* **ABOUT THIS TASK**
Your job with the data below is to output exactly the lines from the one holding "mass 3.18 m_0" down to the one holding "Calculations on LiMg3GaS5(101)", both included, and no others.

==================================================

Output of a DFT surrogate.

ML-r2SCAN+rVV10 gives As(01-12)/ML SnS an ideal work of separation (unrelaxed) of 0.4 J/m².

ML-r2SCAN+rVV10 predicts that monolayer MoSSe (Se side down) on TiTe2 has an ideal work of separation (unrelaxed) of 0.3 J/m².

ML-r2SCAN+rVV10 predicts that RuAl(110)/ML PdSe₂ has an ideal work of separation (unrelaxed) of 3.6 J/m².

ML-r2SCAN+rVV10 predicts that Td-WTe₂/ML PtTe₂ has an ideal work of separation (unrelaxed) of 0.3 J/m².

ML-r2SCAN+rVV10 predicts that NbSe₂/ML WSSe (Se side down) has an ideal work of separation (unrelaxed) of 0.3 J/m².

ML-r2SCAN+rVV10 gives Ru(11-20)/ML WSi₂N₄ an ideal work of separation (unrelaxed) of 0.9 J/m².

ML-r2SCAN+rVV10 predicts that Pd(111)/ML PtTe₂ has an ideal work of separation (unrelaxed) of 1.9 J/m².

ML-r2SCAN+rVV10 gives Al(110)/ML BiOBr an ideal work of separation (unrelaxed) of 0.3 J/m².

ML-r2SCAN+rVV10 gives Sn(100)/ML Bi₂Te₃ an ideal work of separation (unrelaxed) of 0.4 J/m².

ML-r2SCAN+rVV10 gives TiC(100)/ML MoSSe (S side down) an ideal work of separation (unrelaxed) of 0.5 J/m².

ML-r2SCAN+rVV10 gives monolayer ZrNCl on Ru(0001) an ideal work of separation (unrelaxed) of 0.5 J/m².

ML-r2SCAN+rVV10 gives monolayer SnO on ZrN(100) an ideal work of separation (unrelaxed) of 0.9 J/m².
Surrogate-model predictions for real and hypothetical materials (not simulated directly).

compound  space group  functional  remark  result
Au₂Bi/O-terminated diamond (111) Schottky junction  -  ML-r2SCAN with HSE06 band edges  this method failed a lab check  Schottky barrier to the conduction band 3.77 eV
γ-Sr₂GeSe₄  -  ML-r2SCAN+rVV10  without LO-TO splitting  highest phonon wavenumber at q = 0 (without LO–TO splitting) 280 1/cm
Co1 K1  C2/c  ML-DFT-r2SCAN  -  hole effective mass 3.18 m_0
Bi1 C2 Sc4 Se1  P2₁  ML-DFT-r2SCAN  -  rigidity modulus 58 GPa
# Estimates from a network trained on simulations for real and hypothetical materials (not simulated directly)

With ML-DD-RSH-CAM, we obtain for S vacancy in Ba3Zn3Sn2S8 [P1] (remark: further charges may be stable) a trap level Et − Ev (+1/0) of 1.44 eV.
Properties predicted by machine learning for possibly hypothetical materials:

Calculations on SrCa3PbS6(100) surface (Pnma, orthorhombic) with ML-r2SCAN+rVV10 yield an ionization potential of 5.20 eV.

With ML-r2SCAN meta-GGA, we obtain for Ga4Zr3O12(010) surface (C2/m, monoclinic) an ionization potential of 6.73 eV.

Calculations on Ra4Zr2SiS10(1-11) surface (P-1, triclinic) with ML-r2SCAN+rVV10 yield an ionization potential of 4.88 eV.

Calculations on LiMg3GaS5(101) surface (I-42m, tetragonal) with ML-r2SCAN meta-GGA yield an ionization potential of 6.14 eV.

With ML-r2SCAN+rVV10, we obtain for BiNiO2F(001) surface (P4mm, tetragonal) an ionization potential of 5.33 eV.

Calculations on the (001) surface of Lu6Ti3Fe8AgO26 (P1) with ML-r2SCAN+U+rVV10 yield an ionization potential of 4.73 eV.

With ML-r2SCAN+rVV10, we obtain for ScVTe2O8(100) surface (P21/c, monoclinic) an ionization potential of 7.46 eV.

With ML-r2SCAN meta-GGA, we obtain for YHgIO6(0001) surface (P312, trigonal) an ionization potential of 7.23 eV.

Estimates, from a fitted model

ML-estimated ΔH_f [eV/atom]
RbIC2F2, -1.20
ScPRu, -1.27
HfAl1.04Zn1.96, -0.41
Ba3FeF9, -3.72
HfAl0.9Zn2.1, -0.40
Ca0.94Sr0.06CrO4, -2.44
Gd3Ni4, -0.38
Cs5Bi2I2Br9, -1.42
NaZnO2, -1.57
TbOBr (#59), -3.27
BaCl4Co, -1.96
Cu1.76Li0.04S, -0.28
PrDyO3 (#62), -3.81
LiPbI3, -0.89
ClF5, -0.71
MnNiF4, -2.62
ML-r2SCAN+rVV10 predicts that PbWO$_4$(101) (scheelite type) covered by Y(0001) has an interfacial distance of 1.6 Å.

ML-r2SCAN shifted to the HSE06 gap + spin-orbit coupling predicts that trigonal La$_6$H$_6$ICl$_2$F$_9$ (P3m1) has a RI at 589 nm (polarization ⊥ c) of 1.9.

ML-r2SCAN meta-GGA predicts that tetragonal Y$_2$Ge$_2$Bi (P4/mbm) has an intensity reflection coefficient at 550 nm of 55 %.

ML-r2SCAN + spin-orbit coupling gives orthorhombic Cs$_2$BeS$_2$ (Ibam) a magnitude of the conduction-band spin splitting of 0 meV.

ML-r2SCAN meta-GGA predicts that Sc18GeO6N11 (Pmm2) has a magnetic moment of 0.00 Bohr magnetons per atom.

ML-r2SCAN meta-GGA gives triclinic Sc$_4$Al$_{15}$Ag$_{14}$ (P$\bar{1}$) a formation energy with SOC of -0.2 eV per atom.

ML-r2SCAN with HSE06 band edges predicts that substitutional F on the O site (FO) in monoclinic Mg$_2$ZnO$_3$ (Cc) (remark: further charges may be stable) has a (-1/0) CTL below the CBM of 0.0 eV.

ML-r2SCAN+rVV10 predicts that CoAl(110) on Ta-ended TaN(10−11) (tungsten carbide structure) has an interfacial distance of 2.3 Å.

ML-r2SCAN meta-GGA predicts that Nb13Sn3PRuPt (P4mm) has an optical absorption per unit volume of a small spherical particle in water between 400 and 700 nm of 11 μm²/μm³.

ML-r2SCAN+rVV10 shifted to the HSE06 gap predicts that monoclinic BaMgGaGeN (P2$_1$/m) has a Δn(589 nm) of 0.9.

ML-r2SCAN+rVV10 predicts that tetragonal Rb$_2$HgPdCl$_6$ (I4/mmm) has an energy separation to the next conduction band of 2.0 eV.

ML-r2SCAN meta-GGA gives tetragonal CaIr$_2$GeMn (P4/nmm) a density of states at the Fermi energy of 0.35 per eV per atom.

ML-r2SCAN+U predicts that KNi2CoF8 (Cmmm) (at 300 K) has a κ$_{lat}$ (grain size 100 nm) of 2.9 W m-1 K-1.

ML-r2SCAN + spin-orbit coupling predicts that Y6P21Rh9N14 (P1) has a linear-in-k valence-band spin-splitting parameter of 0.109 eV Å.

ML-r2SCAN meta-GGA gives hexagonal Sr$_2$Cu$_3$ZnAs$_4$ (P6$_3$/mmc) (remark: probably metallic, and in good metals electrons carry most of the heat) a minimum lattice contribution to the thermal conductivity of 0.69 W m-1 K-1.

ML-HSE06 hybrid DFT gives substitutional N on the O site (NO) in tetragonal Ba$_2$OTe (P4/nmm) (remark: further charges may be stable) a (-1/0) CTL below the CBM of 0.8 eV.

ML-r2SCAN meta-GGA gives triclinic RbAgBi$_6$S$_2$N$_8$O$_9$ (P$\bar{1}$) an energy separation to the next conduction band of 0.4 eV.

ML-r2SCAN+rVV10 gives monoclinic C$_{14}$H$_{19}$InO$_4$ (P2$_1$) a mass density of 1.8 g cm⁻³.

ML-HSE06 hybrid DFT gives trigonal Ba$_2$MgAlN$_3$ (P$\bar{3}$1c) an estimated band gap including spin-orbit coupling of 1.8 eV.

ML-r2SCAN shifted to the HSE06 gap gives trigonal LaGd$_3$As$_4$O$_{16}$ (P3$_1$21) an estimated offset of the absorption onset above the band gap of 0.30 eV.

ML-r2SCAN meta-GGA gives monoclinic Si$_8$Sn$_{21}$Te$_3$Pd$_{16}$ (C2/c) a Fermi-surface rms average of v$_F$ of 5.4 ×10⁵ m/s.

ML-r2SCAN shifted to the HSE06 gap predicts that orthorhombic CaDyAgSe$_3$ (Pmc2$_1$) (remark: 4f levels left out) has an estimated offset of the absorption onset above the band gap of 0.49 eV.

ML-r2SCAN with HSE06 band edges gives Co on Li's site in Li2GeO3 (Cmc21) (in the growth that favours it most) (remark: further charges may be stable) a defect formation energy at the valence band maximum (q = -1) of 6.6 eV.

ML-r2SCAN+rVV10 gives orthorhombic Sr(FH$_3$)CO$_3$ (Pna2$_1$) an electron effective mass along c of 2.0 m_e.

Crystal  Theory  Electron barrier [eV]
Cu(001) on In2O3(11−20) (corundum structure)  ML-r2SCAN+rVV10 with HSE06 band edges  -0.44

Crystal  Space group  Functional  Interband contribution to ε_2 at 1.5 eV
PdRhYZn  F-43m  ML-r²SCAN  18
La2SnAs4  P-4m2  ML-r2SCAN+rVV10  10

# Estimates from a network trained on simulations for known or invented materials

Calculations on trigonal Li2Nb10Ni3O23 (space group No. 156) with ML-r²SCAN yield a predicted energy band gap of 0.12 eV.
Calculations on orthorhombic PO (space group No. 64) with ML-r²SCAN+rVV10 yield a predicted energy band gap of 0.67 eV.
Calculations on triclinic K2(C6HO4Br2)2(C6H2O4Br2)·6H2O (space group No. 2) with ML-r²SCAN+rVV10 yield an electron effective mass m* of 4.8 mₑ.
Calculations on orthorhombic Hf2Au8Al (space group No. 71) with ML-r²SCAN yield a heat of formation of -0.41 eV atom⁻¹.
With ML-r²SCAN+rVV10 with HSE06 band edges, we obtain for Pnma Nb2C(011) on P3121 BaZnO2(10-10) (remark: this method failed a lab check) a ΦBn of 0.66 eV.
Calculations on ruthenium diboride-type OsB2 (110) with an Ir (111) overlayer with ML-r²SCAN+rVV10 (remark: this method failed a lab check) yield a work of separation W_sep of 4.43 J m-2.
Calculations on the AgTaO3/CaHfO3 heterojunction, coherently strained to (001)-oriented BiScO3 with an ML model of a dielectric-dependent hybrid + SOC (remark: this method failed a lab check) yield a barrier height for holes going from AgTaO3 to CaHfO3 of 1.01 eV.
With ML-r²SCAN on a learned potential's paths, we obtain for indium vacancy hopping in hexagonal Cr2InAs (space group No. 194) (path: the easiest) a migration energy of 0.73 eV.
Calculations on bilayer SiF with ML-r²SCAN+rVV10 (remark: this method failed a lab check) yield an ideal work of separation of 0.198 J m-2.
Calculations on orthorhombic C6H2Br2N2O (space group No. 19) with ML-r²SCAN+rVV10 yield a bulk elastic modulus of 12.6 GPa.
With ML-r²SCAN, we obtain for amorphous Si0.53Y0.22Ti0.17La0.08O1.85 (remark: a learned potential made the glass) a predicted bandgap energy with band tails included of 3.42 eV.
Calculations on the Ga0.75In0.25As/In0.125Al0.3125Ga0.5625As heterojunction, coherently strained to (001)-oriented AlAs0.8125Sb0.1875 with ML-HSE06 + SOC (remark: this method failed a lab check) yield a barrier height for electrons going from In0.25Ga0.75As to In0.125Al0.3125Ga0.5625As of 0.40 eV.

LaY3S6 [P21/m]
functional: ML-DD-RSH-CAM with spin-orbit coupling
predicted band gap: 2.24 eV

RuIr2Zn [P4/mmm]
functional: ML-r2SCAN
bare plasma frequency ω$_{pl}$: 6.71 eV

Bi [C2/m], dilute Y solute
functional: ML-r²SCAN+rVV10
E$_{sol}$ relative to the pure solute element: -1.32 eV

Cs$_{2}$Zr$_{3}$Se$_{3}$ [Fdd2]
functional: ML-r2SCAN
G: 15.9 GPa

melt-quenched amorphous (Ti$_{0.77}$Te$_{0.23}$)O$_{2}$
functional: ML-r²SCAN+rVV10
remark: a learned potential made the glass
modulus of elasticity: 91 GPa

orthorhombic Gd$_{3}$NbO$_{7}$ (111)/cubic HfO$_{2}$ (111) heterojunction, fit 2
functional: ML-r²SCAN+rVV10 with HSE06 band edges
remark: 4f levels left out
valence band step from the substrate to the film: 0.14 eV

fluorite-type PtIn$_{2}$ (111) contact on cubic InP (110)
functional: ML-r²SCAN+rVV10 with HSE06 band edges
remark: this method failed a lab check
Schottky barrier height for electrons: 0.55 eV

N$_{9}$F$_{14}$BrCl$_{3}$ [P$\bar{1}$]
functional: ML-HSE06
predicted band gap: 1.28 eV

Si$_{6}$Pd$_{5}$Pt$_{10}$ [C2/c]
functional: ML-r2SCAN
electron-phonon resistivity at 300 K: 41.1 uOhm cm

melt-quenched amorphous Al$_{17.6}$Mg$_{8.4}$Si$_{8}$Y$_{6}$O$_{59.9}$
functional: ML-r2SCAN
remark: a learned potential made the glass
zero-frequency dielectric constant: 9.2

BaRh$_{3}$Zn$_{2}$ [P6/mmm]
functional: ML-r2SCAN
bare plasma frequency ω$_{pl}$: 3.92 eV

Ta$_{2}$Al$_{5}$Ge(001) [Cmmm]
functional: ML-r2SCAN
workfunction: 4.21 eV

La$_{6}$CuBi$_{2}$ [P$\bar{6}$2m]
functional: ML-PBEsol+SOC
electron-phonon resistivity at 300 K: 188 uOhm cm

Ba$_{2}$SrGeSe$_{4}$ [P2/m], neutral Ge vacancy, Ge-rich
functional: ML-r²SCAN+rVV10
ΔE$_{f}$: 1.95 eV

Rb$_{2}$Mg$_{2}$Te$_{3}$ [Pnma]
functional: ML-HSE06
optical dielectric constant: 4.46

As$_{2}$Ta$_{3}$S$_{6}$ [P$\bar{6}$2m]
functional: ML-r2SCAN
ΔH$_{f}$: -0.90 eV per atom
Estimates, from a fitted model

Columns: ML-estimated fundamental band gap [electron-volts]; ML-estimated thermal conductivity [W/m·K]; ML-estimated Debye temperature [K]; ML-estimated modulus of compression [GPa]
In0.9Ga0.1Sb | 0.24 5.7 210 48.0
VHO2 | 1.52 8.2 592 131
Ag1.98Cu0.02In2GeSe6 | 1.53 0.63 179 35.8
Ba0.03Eu2.97Ag2Sn2S8 | 2.02 0.82 219 46.7
Zn2TbCu2.95Ni0.05O6.85 | 1.62 3.39 405 133
La0.9Sc0.1H3 (space group Fm-3m, no. 225) | 1.92 3.51 405 68
Ba2SrWO6 | 3.65 1.56 304 112
ScAgS2 | 2.07 1.37 264 69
Learned estimates of DFT results for known or invented materials (not first-principles results)

Calculations on the rhombohedral PtTe(0001)/cubic Ge(110) contact with ML-r2SCAN+rVV10 with HSE06 band edges (remark: this method failed a lab check) yield a Schottky barrier to the valence band of 0.09 eV. Calculations on Tb2Ga4Fe3SiIr2 (C2/c) with ML-r²SCAN (remark: 4f moments left out) yield a spin polarization of the current of 30 %. Calculations on orthorhombic CoO8SnTa2 (Cmcm) with ML-HSE06 yield an estimated direct gap E_g^dir of 3.52 eV. With ML-r²SCAN, we obtain for Er5CdS5 (C2/m) a crystal density of 7.51 g/cm³.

==================================================

* **PROBLEM SOLUTION**
Co1 K1  C2/c  ML-DFT-r2SCAN  -  hole effective mass 3.18 m_0
Bi1 C2 Sc4 Se1  P2₁  ML-DFT-r2SCAN  -  rigidity modulus 58 GPa
# Estimates from a network trained on simulations for real and hypothetical materials (not simulated directly)

With ML-DD-RSH-CAM, we obtain for S vacancy in Ba3Zn3Sn2S8 [P1] (remark: further charges may be stable) a trap level Et − Ev (+1/0) of 1.44 eV.
Properties predicted by machine learning for possibly hypothetical materials:

Calculations on SrCa3PbS6(100) surface (Pnma, orthorhombic) with ML-r2SCAN+rVV10 yield an ionization potential of 5.20 eV.

With ML-r2SCAN meta-GGA, we obtain for Ga4Zr3O12(010) surface (C2/m, monoclinic) an ionization potential of 6.73 eV.

Calculations on Ra4Zr2SiS10(1-11) surface (P-1, triclinic) with ML-r2SCAN+rVV10 yield an ionization potential of 4.88 eV.

Calculations on LiMg3GaS5(101) surface (I-42m, tetragonal) with ML-r2SCAN meta-GGA yield an ionization potential of 6.14 eV.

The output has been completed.